▶ How to complete this task: Go line by line through the listing below and copy those that hold "electron".

▶ Source data:
====

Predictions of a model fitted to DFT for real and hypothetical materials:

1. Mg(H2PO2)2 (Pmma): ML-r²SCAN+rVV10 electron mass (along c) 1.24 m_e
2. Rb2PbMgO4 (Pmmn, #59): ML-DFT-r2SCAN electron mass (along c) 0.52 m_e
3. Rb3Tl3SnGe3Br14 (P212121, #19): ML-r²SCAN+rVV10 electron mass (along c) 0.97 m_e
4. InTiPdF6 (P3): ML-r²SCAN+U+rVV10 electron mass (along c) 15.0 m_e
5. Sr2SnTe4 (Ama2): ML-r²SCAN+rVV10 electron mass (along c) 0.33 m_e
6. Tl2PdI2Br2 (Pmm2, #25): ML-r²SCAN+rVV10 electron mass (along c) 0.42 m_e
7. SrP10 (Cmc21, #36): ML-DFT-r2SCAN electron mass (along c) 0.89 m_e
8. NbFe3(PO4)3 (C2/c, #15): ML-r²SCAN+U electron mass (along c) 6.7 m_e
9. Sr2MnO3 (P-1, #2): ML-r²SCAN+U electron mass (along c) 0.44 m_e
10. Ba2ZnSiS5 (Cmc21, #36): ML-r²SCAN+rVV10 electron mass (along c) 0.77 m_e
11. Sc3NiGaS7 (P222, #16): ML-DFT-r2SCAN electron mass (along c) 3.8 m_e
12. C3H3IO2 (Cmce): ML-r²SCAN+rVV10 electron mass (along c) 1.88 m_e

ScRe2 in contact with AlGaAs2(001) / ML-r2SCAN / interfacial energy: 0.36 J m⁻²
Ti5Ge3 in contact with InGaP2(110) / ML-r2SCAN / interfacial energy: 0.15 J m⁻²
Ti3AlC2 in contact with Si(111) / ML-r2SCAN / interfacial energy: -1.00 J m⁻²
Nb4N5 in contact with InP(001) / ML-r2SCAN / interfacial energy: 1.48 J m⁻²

====

▶ Result of the task:
1. Mg(H2PO2)2 (Pmma): ML-r²SCAN+rVV10 electron mass (along c) 1.24 m_e
2. Rb2PbMgO4 (Pmmn, #59): ML-DFT-r2SCAN electron mass (along c) 0.52 m_e
3. Rb3Tl3SnGe3Br14 (P212121, #19): ML-r²SCAN+rVV10 electron mass (along c) 0.97 m_e
4. InTiPdF6 (P3): ML-r²SCAN+U+rVV10 electron mass (along c) 15.0 m_e
5. Sr2SnTe4 (Ama2): ML-r²SCAN+rVV10 electron mass (along c) 0.33 m_e
6. Tl2PdI2Br2 (Pmm2, #25): ML-r²SCAN+rVV10 electron mass (along c) 0.42 m_e
7. SrP10 (Cmc21, #36): ML-DFT-r2SCAN electron mass (along c) 0.89 m_e
8. NbFe3(PO4)3 (C2/c, #15): ML-r²SCAN+U electron mass (along c) 6.7 m_e
9. Sr2MnO3 (P-1, #2): ML-r²SCAN+U electron mass (along c) 0.44 m_e
10. Ba2ZnSiS5 (Cmc21, #36): ML-r²SCAN+rVV10 electron mass (along c) 0.77 m_e
11. Sc3NiGaS7 (P222, #16): ML-DFT-r2SCAN electron mass (along c) 3.8 m_e
12. C3H3IO2 (Cmce): ML-r²SCAN+rVV10 electron mass (along c) 1.88 m_e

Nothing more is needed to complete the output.